▶ _Instructions for the task_:
Whenever a line in the entries below contains "constant", copy that line.

Saved entries
Computed values

| crystal | space group | system | functional | result |
|---|---|---|---|---|
| Ni4CaO8 | R-3m, #166 | -2.4% equibiaxial strain in (0001) | PBE | maximum atom-resolved spin moment 1.197 μB; E_strained − E_unstrained 13.36 meV/atom; average in-plane normal stress (+ tensile, − compressive) -6.992 GPa |
| InCu2Au | F-43m, #216 | lattice fixed to that of AuCu2Ti | r²SCAN+rVV10 | density of states within about 0.2 eV of the Fermi energy 0.242 states/eV per atom; avg. Fermi velocity vF 13.66 10⁵ m/s |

Crystal & Space group & Method & Remark & Excess enthalpy over a mechanical mixture of R-3 PdPt3Se8 and R-3 PdPt3Te8 [meV atom⁻¹] \\
\hline
Pt3PdTe5Se3 & No. 146 & WC & doubtful: it includes the strain energy of another functional's geometry & 6.225 \\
Computed values

With HSE06, we obtain for Cd3SnSSe3 in R3m (at p = 1.5 GPa) a calculated VBM–CBM gap of 0.0 eV.
With PBEsol, we obtain for GaIn2ScN4 in C2/m (ε_biax = +3% in the (010) plane) an energy difference ΔE with respect to the unstrained lattice of 23.19 meV atom⁻¹ and a mean in-plane normal stress in the tension-positive convention of 10.26 GPa.
Calculations on In2MnS2Se2 in P1 (at the lattice parameters of MnGa2S2Se2) with r²SCAN+rVV10 yield a net magnetic moment μ of 0.7 μB per atom.
With MS0, we obtain for InZnHfSc in P4mm an E_form of -0.3 eV atom⁻¹.
Calculations on Ag2Al2STeSe2 in C2 (-0.5% biaxial strain in the (001) plane) with B1WC yield a calculated VBM–CBM gap of 2.2 eV.
With LDA, we obtain for AlCsS2 in C2/c a harmonic average of the effective mass of holes over crystal directions of 1.780 m0.
Calculations on AlBP2 in P3m1 (at p = 2.5 GPa) with TPSS yield a calculated Eg (direct) of 1.549 eV.
With LDA, we obtain for Au5Tl in Cmmm an E_form of 0.1 eV atom⁻¹.
Calculations on Si3C in Pmn21 (ε_biax = -1% in the (100) plane) with PBEsol (remark: doubtful) yield a ρ(300 K) of 100 μΩ·cm.
With HSE06, we obtain for AlIr2HfY in I-4m2 (at the lattice parameters of YTiIr2Al) (remark: without LO-TO splitting) a maximum zone-center phonon frequency (no LO-TO splitting) of 371 cm^-1.
With r2SCAN, we obtain for TiVMo2O6 in R3 (+3.6% biaxial strain in the (0001) plane) (remark: doubtful: two programs disagree under PBEsol) a spin polarization ratio near the Fermi energy of 72.04 %.
Calculations on PdMn2Nb3 in P4/mmm with r2SCAN yield a cell volume per atom of 15 A^3/atom.
Calculations on Ni2AgGe in P4/mmm with r²SCAN+rVV10 yield a calculated VBM–CBM gap of 0.0 eV.
Calculations on LuLiS2 in R-3m with vdW-DF2 yield an elastic Debye temperature θD of 296.0 K.
Calculations on hexagonal Co3N (ε_biax = -2.25% in the (11-20) plane) with PBEsol yield a minimum optical phonon frequency ω_min at the Γ point (imaginary modes negative) of 156.4 cm^-1.
With HSE06, we obtain for MgNb2Sc in P4/mmm a calculated VBM–CBM gap of 0.0 eV.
Simulation summary

LiNaNb2O6 (R3), Cl_O center (site 1 of 2), 1 in 24 by RPBE -> net spin moment of the cell 1 μB, largest spin moment on one atom 0.386 μB
HfSeTe (P3m1), two-dimensional (2D) nanosheet, 2 layers by PBE+D3(BJ) (remark: doubtful) -> work function 4.83 eV
Al2As3Ga3P2 (Imm2) by GGA-PBE -> lattice constant a 3.994 Å, lattice constant b 19.95 Å, lattice constant c 5.642 Å, density 4.061 g/cm³, mean distance to the nearest neighbour 2.416 Å, shortest distance between two atoms 2.384 Å
GeO2 (C2221) by GGA-PBE -> computed band gap 3.35 eV; vs measured: GeO2 (rutile, P42/mnm): band gap = 4.68 eV
Ti3Co3Ge2Si (P-6) by GGA-PBEsol -> density of states within about 0.4 eV of the Fermi level 0.744 states/eV per atom
CoNiPdPt (P4mm), (110) surface, 3.8 Å film by GGA-PBEsol -> mean distance to the nearest neighbour 2.468 Å, distance between the film's outermost nuclei 1.937 Å, shortest distance between two atoms 2.395 Å
Cu2Na2O6Te (C2/m) by r²SCAN -> largest spin moment on one atom 0.650 μB
CSi3, (11-20)-cut slab, about 8 Å thick by GGA-PBEsol -> lattice constant a 5.727 Å, lattice constant b 6.290 Å, mean distance to the nearest neighbour 1.995 Å, height between the outermost atoms 7.999 Å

▶ _Written answer_:
Al2As3Ga3P2 (Imm2) by GGA-PBE -> lattice constant a 3.994 Å, lattice constant b 19.95 Å, lattice constant c 5.642 Å, density 4.061 g/cm³, mean distance to the nearest neighbour 2.416 Å, shortest distance between two atoms 2.384 Å
CSi3, (11-20)-cut slab, about 8 Å thick by GGA-PBEsol -> lattice constant a 5.727 Å, lattice constant b 6.290 Å, mean distance to the nearest neighbour 1.995 Å, height between the outermost atoms 7.999 Å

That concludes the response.